● WHAT YOU NEED TO DO:
Write out, word for word, the part of the listing below that opens with the line containing "Calculated properties" and closes with the line containing "surface, 6.8 Å", keeping both of those lines and adding no others.

=====

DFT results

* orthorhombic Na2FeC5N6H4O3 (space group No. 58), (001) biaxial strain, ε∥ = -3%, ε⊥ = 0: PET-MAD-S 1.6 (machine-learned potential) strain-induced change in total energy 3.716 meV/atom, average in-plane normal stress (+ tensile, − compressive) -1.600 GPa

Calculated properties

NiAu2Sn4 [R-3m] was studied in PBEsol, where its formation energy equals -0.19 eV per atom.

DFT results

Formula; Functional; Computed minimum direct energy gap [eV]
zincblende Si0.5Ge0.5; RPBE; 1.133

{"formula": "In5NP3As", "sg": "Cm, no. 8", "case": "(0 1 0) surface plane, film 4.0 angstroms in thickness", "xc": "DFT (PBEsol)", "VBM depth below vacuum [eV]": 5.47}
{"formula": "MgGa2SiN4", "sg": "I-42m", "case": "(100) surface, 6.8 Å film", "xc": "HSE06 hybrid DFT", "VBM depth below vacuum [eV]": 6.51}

=====

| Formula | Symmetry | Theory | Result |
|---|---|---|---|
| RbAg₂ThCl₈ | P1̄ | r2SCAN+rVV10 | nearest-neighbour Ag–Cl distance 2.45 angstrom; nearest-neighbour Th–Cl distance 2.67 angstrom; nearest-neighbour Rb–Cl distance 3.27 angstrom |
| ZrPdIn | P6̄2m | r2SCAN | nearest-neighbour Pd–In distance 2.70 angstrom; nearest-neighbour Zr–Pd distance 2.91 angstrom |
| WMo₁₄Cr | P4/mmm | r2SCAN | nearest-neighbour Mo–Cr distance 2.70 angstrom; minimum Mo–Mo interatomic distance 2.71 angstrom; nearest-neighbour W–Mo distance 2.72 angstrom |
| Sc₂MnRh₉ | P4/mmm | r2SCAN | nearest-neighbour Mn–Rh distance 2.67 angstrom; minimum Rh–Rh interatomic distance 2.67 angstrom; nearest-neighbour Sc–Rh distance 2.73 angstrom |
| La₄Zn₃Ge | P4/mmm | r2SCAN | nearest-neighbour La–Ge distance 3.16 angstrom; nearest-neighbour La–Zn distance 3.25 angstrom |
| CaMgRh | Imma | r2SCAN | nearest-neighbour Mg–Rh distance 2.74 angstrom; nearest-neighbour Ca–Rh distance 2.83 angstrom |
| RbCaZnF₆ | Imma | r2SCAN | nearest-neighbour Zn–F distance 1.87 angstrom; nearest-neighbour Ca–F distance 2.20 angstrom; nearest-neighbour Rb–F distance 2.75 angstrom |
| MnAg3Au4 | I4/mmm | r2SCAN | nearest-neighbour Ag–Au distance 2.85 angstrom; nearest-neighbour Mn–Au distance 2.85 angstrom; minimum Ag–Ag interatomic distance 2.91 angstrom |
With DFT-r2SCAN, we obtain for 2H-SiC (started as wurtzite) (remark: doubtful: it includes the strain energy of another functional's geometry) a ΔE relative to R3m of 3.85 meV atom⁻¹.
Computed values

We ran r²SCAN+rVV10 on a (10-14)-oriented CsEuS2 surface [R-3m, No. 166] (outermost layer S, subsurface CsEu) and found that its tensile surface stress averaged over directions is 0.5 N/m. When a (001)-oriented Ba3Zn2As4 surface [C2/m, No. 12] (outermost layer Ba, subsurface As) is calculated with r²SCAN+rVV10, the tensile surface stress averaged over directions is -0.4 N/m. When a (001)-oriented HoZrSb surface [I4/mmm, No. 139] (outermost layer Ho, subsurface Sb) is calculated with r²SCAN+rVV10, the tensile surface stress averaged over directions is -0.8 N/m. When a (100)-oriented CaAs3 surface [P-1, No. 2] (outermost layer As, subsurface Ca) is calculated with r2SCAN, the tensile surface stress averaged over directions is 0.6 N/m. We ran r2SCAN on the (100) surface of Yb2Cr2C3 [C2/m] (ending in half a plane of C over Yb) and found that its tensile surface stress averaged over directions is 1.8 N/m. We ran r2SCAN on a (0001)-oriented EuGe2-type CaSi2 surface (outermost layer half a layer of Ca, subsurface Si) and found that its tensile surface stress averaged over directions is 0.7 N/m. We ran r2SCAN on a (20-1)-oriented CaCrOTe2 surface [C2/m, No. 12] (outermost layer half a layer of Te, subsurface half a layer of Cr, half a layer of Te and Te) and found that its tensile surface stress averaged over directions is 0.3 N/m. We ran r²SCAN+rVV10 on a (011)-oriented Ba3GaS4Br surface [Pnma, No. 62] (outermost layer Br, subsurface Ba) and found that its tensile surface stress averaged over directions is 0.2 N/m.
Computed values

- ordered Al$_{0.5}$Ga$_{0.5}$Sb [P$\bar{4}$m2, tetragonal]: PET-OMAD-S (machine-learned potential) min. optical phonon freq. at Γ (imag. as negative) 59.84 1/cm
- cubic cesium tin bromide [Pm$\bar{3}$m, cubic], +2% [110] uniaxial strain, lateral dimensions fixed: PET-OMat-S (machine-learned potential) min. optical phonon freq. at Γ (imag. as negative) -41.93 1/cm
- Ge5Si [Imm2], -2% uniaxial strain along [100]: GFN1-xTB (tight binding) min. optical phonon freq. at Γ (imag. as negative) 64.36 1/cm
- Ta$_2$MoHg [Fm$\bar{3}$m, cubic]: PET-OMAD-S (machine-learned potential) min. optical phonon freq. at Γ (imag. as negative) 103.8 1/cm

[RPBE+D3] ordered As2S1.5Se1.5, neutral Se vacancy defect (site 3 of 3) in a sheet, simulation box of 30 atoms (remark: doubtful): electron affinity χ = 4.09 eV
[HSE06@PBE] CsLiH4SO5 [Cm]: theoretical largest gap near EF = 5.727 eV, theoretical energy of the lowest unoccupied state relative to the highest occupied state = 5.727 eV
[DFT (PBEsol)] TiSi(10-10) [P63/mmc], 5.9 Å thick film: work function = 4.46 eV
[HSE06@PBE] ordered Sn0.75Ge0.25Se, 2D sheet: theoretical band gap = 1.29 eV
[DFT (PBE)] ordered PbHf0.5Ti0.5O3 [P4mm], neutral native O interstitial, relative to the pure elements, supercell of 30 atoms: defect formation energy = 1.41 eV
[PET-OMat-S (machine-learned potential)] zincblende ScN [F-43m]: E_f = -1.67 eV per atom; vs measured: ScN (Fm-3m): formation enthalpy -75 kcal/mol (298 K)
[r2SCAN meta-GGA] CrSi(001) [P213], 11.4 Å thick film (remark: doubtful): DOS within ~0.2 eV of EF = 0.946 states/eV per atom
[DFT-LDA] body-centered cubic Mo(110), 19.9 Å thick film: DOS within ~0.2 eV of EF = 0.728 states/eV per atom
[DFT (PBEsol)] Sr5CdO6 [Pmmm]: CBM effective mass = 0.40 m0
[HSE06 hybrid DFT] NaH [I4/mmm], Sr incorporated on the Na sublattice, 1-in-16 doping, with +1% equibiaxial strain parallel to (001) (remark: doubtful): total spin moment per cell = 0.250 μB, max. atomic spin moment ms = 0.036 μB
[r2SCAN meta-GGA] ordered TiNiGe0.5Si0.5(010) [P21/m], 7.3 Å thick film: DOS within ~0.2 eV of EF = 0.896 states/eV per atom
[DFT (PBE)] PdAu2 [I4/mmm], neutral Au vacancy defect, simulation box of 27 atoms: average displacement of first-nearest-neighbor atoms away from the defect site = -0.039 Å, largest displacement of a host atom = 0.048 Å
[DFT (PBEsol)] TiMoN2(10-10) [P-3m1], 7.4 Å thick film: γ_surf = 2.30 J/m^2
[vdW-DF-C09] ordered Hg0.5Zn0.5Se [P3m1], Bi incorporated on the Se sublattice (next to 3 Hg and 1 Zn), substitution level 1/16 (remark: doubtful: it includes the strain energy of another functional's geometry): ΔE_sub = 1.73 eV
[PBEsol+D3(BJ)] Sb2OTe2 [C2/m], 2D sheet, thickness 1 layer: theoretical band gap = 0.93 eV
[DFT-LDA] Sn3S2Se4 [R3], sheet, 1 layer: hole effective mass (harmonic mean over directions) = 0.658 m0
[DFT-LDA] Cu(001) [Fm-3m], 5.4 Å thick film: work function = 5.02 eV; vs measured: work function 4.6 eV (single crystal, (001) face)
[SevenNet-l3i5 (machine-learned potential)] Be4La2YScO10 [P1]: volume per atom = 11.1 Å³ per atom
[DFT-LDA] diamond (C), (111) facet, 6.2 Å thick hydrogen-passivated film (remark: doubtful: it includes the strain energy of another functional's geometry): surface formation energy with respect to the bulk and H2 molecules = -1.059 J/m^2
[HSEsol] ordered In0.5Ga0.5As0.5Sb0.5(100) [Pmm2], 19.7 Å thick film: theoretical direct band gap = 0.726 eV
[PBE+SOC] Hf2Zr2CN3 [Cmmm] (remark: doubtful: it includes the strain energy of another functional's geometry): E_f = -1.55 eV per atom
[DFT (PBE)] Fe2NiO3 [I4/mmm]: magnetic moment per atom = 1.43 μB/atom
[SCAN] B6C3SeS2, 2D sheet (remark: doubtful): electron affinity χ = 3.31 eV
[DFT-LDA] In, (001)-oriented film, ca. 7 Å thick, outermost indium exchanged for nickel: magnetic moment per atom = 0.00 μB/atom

=====

● TASK ANSWER:
Calculated properties

NiAu2Sn4 [R-3m] was studied in PBEsol, where its formation energy equals -0.19 eV per atom.

DFT results

Formula; Functional; Computed minimum direct energy gap [eV]
zincblende Si0.5Ge0.5; RPBE; 1.133

{"formula": "In5NP3As", "sg": "Cm, no. 8", "case": "(0 1 0) surface plane, film 4.0 angstroms in thickness", "xc": "DFT (PBEsol)", "VBM depth below vacuum [eV]": 5.47}
{"formula": "MgGa2SiN4", "sg": "I-42m", "case": "(100) surface, 6.8 Å film", "xc": "HSE06 hybrid DFT", "VBM depth below vacuum [eV]": 6.51}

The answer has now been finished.